▶ What you need to do: Look below for the line holding "band 3.08 eV" and the line holding "0 K 15.42 eV". Transcribe exactly those lines and all lines between them, nothing more.

Items from a dataset:
══════════════════════════════

* m-HfO₂, F_O-N_O, charge -1, spin 1/2, on the O site with 4 Hf at a mean 2.20 Å and the O site with 3 Hf at a mean 2.08 Å, about C1 symmetry, nucleus: Hf with 6 O at 2.07 to 2.28 Å and 1 F at 2.17 Å, with the most spin: PBEsol on HSE06 geometries (remark: hardly checked against measurements for such a metal; the orbital term is left out, and may be large; the isotropic part lacks core polarization) Hf-177 isotropic HFCC 3.97 MHz, axial hyperfine constant b of hafnium-177 with A∥ = a + 2b 6.60 MHz
* the gas-phase ion-pair formation e⁻ + triazole → C2H2N3⁺ (SMILES C1=NC=N[N]1) + H⁻ + e⁻, parent molecule: 1,2,4-triazole: B2GP-PLYP-D3(BJ)//ωB97X-D3(BJ) (remark: not checked against measurements; a ground state's spin is unsure) thermochemical threshold at 0 K 14.32 eV
* alpha-Ga₂O₃ (space group R3̄c), Ag_Ga center: r²SCAN (remark: the spin is unsure) local magnetic moment on the Ag atom in charge state 0, within its PAW sphere 0.76 μ_B, local magnetic moment on the Ag atom in charge state -1, within its PAW sphere 0.47 μ_B
* amorphous InGaZnO₄, O atom (bonded to 2 In, 1 Ga and 1 Zn; 3.26 Å from the defect) at an O vacancy holding one H (charge -1; as H on metal; the missing O was bonded to 1 In, 1 Ga and 1 Zn; nearest metals In at 1.6 Å, Ga at 1.7 Å, Zn at 2.5 Å, Zn at 2.7 Å and Ga at 3.7 Å): r²SCAN (remark: not checked against measurements; a learned potential made the glass; metals trap two of the electrons, and in HSE06 such forms are almost never as stable as charge +1; without the cell's charged background, about 0.2 eV higher per unit of positive charge; with the core hole its sign may differ) initial-state O 1s core-level shift (CLS) from the mean O binding energy in the defect-free film 0.12 eV, defect-induced initial-state shift in the O 1s binding energy of the same atom -0.13 eV
* Si(100)-(2×1), with one H on each dimer atom, reaction Si-H* + AlCl3 → Si-AlCl2* + HCl (ligand exchange on a hydrogen-ended surface), 1.18 nm² cell: r2SCAN+rVV10 Al-Si bond length of the newly formed bond in the product 2.41 Å
* orthorhombic Pca2_1 ZrO₂ with La and Y on 6.25% and 6.25% of the cation sites and compensating V_O on 3.12% of the O sites, mechanically free, single Zr₂₈La₂Y₂O₆₂ SQS, monodomain, long axis as 1, polarization as 3, sign of P taken from the fluorite reference: r2SCAN+rVV10 (remark: not checked against measurements; the polar phase is strongly distorted) elastic stiffness constant C11 313 GPa, elastic stiffness constant C22 375 GPa, elastic stiffness constant C33 375 GPa, elastic stiffness constant C23 135 GPa, elastic stiffness constant C13 107 GPa, elastic stiffness constant C12 140 GPa
* gas-phase dissociation Ga(EtCp)Me2 → GaMe2 + EtCp: PBE0-D3(BJ)//ωB97X-D3(BJ) (remark: not checked against measurements) bond dissociation energy (BDE) at 0 K 2.85 eV
* MoP (space group P6̄m2), dissolved Al, element-rich limits at μ_i = μ_i(pure element) or where a vacancy formation energy reaches zero, other compounds neglected: RPBE on r2SCAN geometries (remark: the same calculation in r2SCAN missed its lab check; this route is in doubt) equilibrium activation energy Q for diffusion via Mo vacancies in the Mo-rich limit, measured from its lowest-energy site 7.46 eV, equilibrium activation energy Q for diffusion via Mo vacancies in the P-rich limit, measured from its lowest-energy site 4.30 eV
* vacant O site near the interface of SiO₂ on 4H-SiC (0001) and (000-1), 5.0 Å into the amorphous SiO2 from interface 1, the Si face, (0001), of 4H-SiC against SiO2, at a site bonded to 2 Si, Fermi level at the VBM of 4H-SiC, against O2 molecules: r²SCAN (remark: one site in one model; not checked against measurements) E^f (q = +2) 7.03 eV, E^f (q = +1) 7.05 eV, E^f (q = 0) 6.11 eV
* reaction Ru(CH3C(O)CHC(CH2)O)(acac)2* → Ru(acac)2* + CH3C(O)CHC(CH2)O* on Ru(0001) precovered with 15.7 Si per nm², 1.59 nm² cell, acac: acetylacetonate: r2SCAN+rVV10//rev-vdW-DF2 (remark: the same calculation in rev-vdW-DF2 missed its lab check on clean surfaces' barriers; the search may have missed a lower arrangement of the layer; it binds differently on the clean surface; the clean surface's cell may differ in width) transition-state energy relative to that on the clean surface, both referenced to the gas phase 0.93 eV
* Al(N(CH₃)₂)Cl₂* → Al(N(CH₃)₂)Cl* + Cl* on the Al/Ni-terminated NiAl(110) surface: r2SCAN+rVV10//rev-vdW-DF2 (remark: the same calculation in rev-vdW-DF2 missed its lab check) activation energy from the adsorbed reactant 0.40 eV, transition-state energy relative to the gas-phase reactant -1.95 eV
* orthorhombic Pca2_1 Hf₀.₅Zr₀.₅O₂ with Y and Gd on 3.12% and 3.12% of the cation sites and compensating V_O on 1.56% of the O sites, fully relaxed, one Hf₁₅Zr₁₅YGdO₆₃ SQS, lowest unconstrained polarization switching pathway found for 32 f.u.: HSE06 on r2SCAN+rVV10 geometries (remark: 4f levels left out) calculated band-gap energy (at the transition state) 5.28 eV
* amorphous mixed oxide of indium, gallium and zinc in the atomic proportions 1:1:2, Zn atom (neighbours O at 1.97, 2.03 and 2.11 Å; H at 1.64 Å; nearest metal Zn at 2.77 Å; 1.64 Å from the defect) at interstitial H (charge -1; as H on metal; nearest metals Zn at 1.6 Å, Zn at 1.9 Å, Zn at 2.6 Å, Ga at 2.8 Å and Zn at 3.2 Å): r²SCAN (remark: not checked against measurements; a learned potential made the glass; usually not the lowest form at this charge; without the cell's charged background, about 0.2 eV higher per unit of positive charge; with the core hole its sign may differ) initial-state Zn 1s core-level shift (CLS) from the mean Zn binding energy in the defect-free film 1.01 eV, defect-induced initial-state shift in the Zn 1s binding energy of the same atom 0.37 eV
* gaseous Zr(NH2)2, name: diamidozirconium: B2GP-PLYP-D3(BJ)//ωB97X-D3(BJ) (remark: not checked against measurements; a ground state's spin is unsure) adiabatic IE 5.92 eV
* HfZrO4 (space group Cmmm), Ta on Zr's site: r2SCAN with HSE06 band edges (remark: such peaks were too low in GaN; this method missed its lab check on levels) PL peak position for radiative hole capture by the 0 charge state 3.36 eV
* the gas-phase dissociative electron attachment e⁻ + Ru(acac)2 → Ru(acac) + acac⁻, acac: acetylacetonato: ωB97M-V//ωB97X-D3(BJ) (remark: not checked against measurements; a ground state's spin is unsure) thermochemical threshold at 0 K 1.71 eV
* PH₃(ads) on Ir(111): rev-vdW-DF2 (remark: some starts fell apart, so it may be short-lived) shortest P-Ir distance (adsorbate P, surface Ir) 2.25 Å, d(P–H) in the adsorbate 1.42 Å
* [MoO₂(C₆H₄NO₂)(OH)(H₂O)] in water, distorted octahedral, singlet, ligand bound by 1 carboxyl O and 1 ring N; ligand, in any protonation state: picolinate: B3LYP-D4/C-PCM with no outer waters highest ν_harm 3826 cm^-1
* bare Cu(111), inhibitor layer of benzoic acid (bound by PhCOOH → C7H5O2* + ½ H2), 1.48 nm² cell: RPBE//r2SCAN+rVV10 (remark: r2SCAN+rVV10 missed its lab check on layers' densities and losses) reaction energy per added molecule from 4 to 4.7 per nm² 1.41 eV, reaction energy per added molecule from 4.7 to 5.4 per nm² 3.64 eV, reaction energy per added molecule from 5.4 to 6.1 per nm² 6.87 eV
* clean (100) facet of the cubic polymorph of TaN (distorted structure), surface Ta atom (bonded to 5 N, and to C of the adsorbate; 0.7 Å below the adsorbate-free surface's top heavy atom) beside intact adsorbed SiMe3(NHSiMe3), adsorbate coverage of 0.65 per nm²: RPBE ΔSCF on r2SCAN+rVV10 geometries (remark: its lab check passed, but had no case like this; the thin slab distorts; the surface is metastable, as it has a lower form; the slab is probably too thin, so it may be 0.4 eV off; at best metastable, as a reacted form is lower) Ta 4f7/2 binding energy shift relative to the substrate peak -0.13 eV
* wurtzite AlN (space group P6₃mc), Ce_Al center: HSE06 (remark: less sure for a partly filled d or f shell; the host's gap may be too narrow; not checked against measurements) (0/+) donor level above the valence band 2.52 eV, (0/+) donor level below the conduction band 3.08 eV
* gas-phase dissociative ionization e⁻ + GaCl(NEt2) → Ga(NEt2) + Cl⁺ + 2 e⁻: ωB97M-V//ωB97X-D3(BJ) (remark: not checked against measurements) thermochemical threshold at 0 K 15.42 eV
* bare tungsten(110), reaction [C3H8N]* + HfCp(NMe2)3 → NMe2* + [C3H8N]Hf(C5H5)(NMe2)2* (HfCp(NMe2)3 = (cyclopentadienyl)tris(dimethylamido)hafnium) at a full inhibitor layer of trimethylamine (bound by NMe3 → C3H8N* + ½ H2; 3.4 per nm²), less one molecule per cell,, at a gas pressure of 10 Pa, in a 1.48 nm² simulation cell: transition-state theory on optB88-vdW//r2SCAN+rVV10 (remark: not checked against measurements; with estimated vibrations) common logarithm of the forward reaction rate coefficient (per second, from the adsorbed state) at 250 °C -17.8
* polar o-ZrO₂ co-doped on the cation sublattice with La (3.12%) and Ta (3.12%), stress-free, Zr₃₀LaTaO₆₄ SQS supercell, one configuration: r2SCAN+rVV10 CN_eff(La) 6.8, mean interatomic distance from La to its bonded neighbors 2.369 Å, CN_eff(Zr) 6.7, mean interatomic distance from Zr to its bonded neighbors 2.147 Å, CN_eff(Ta) 6.5, mean interatomic distance from Ta to its bonded neighbors 2.047 Å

══════════════════════════════

▶ Exercise result:
* wurtzite AlN (space group P6₃mc), Ce_Al center: HSE06 (remark: less sure for a partly filled d or f shell; the host's gap may be too narrow; not checked against measurements) (0/+) donor level above the valence band 2.52 eV, (0/+) donor level below the conduction band 3.08 eV
* gas-phase dissociative ionization e⁻ + GaCl(NEt2) → Ga(NEt2) + Cl⁺ + 2 e⁻: ωB97M-V//ωB97X-D3(BJ) (remark: not checked against measurements) thermochemical threshold at 0 K 15.42 eV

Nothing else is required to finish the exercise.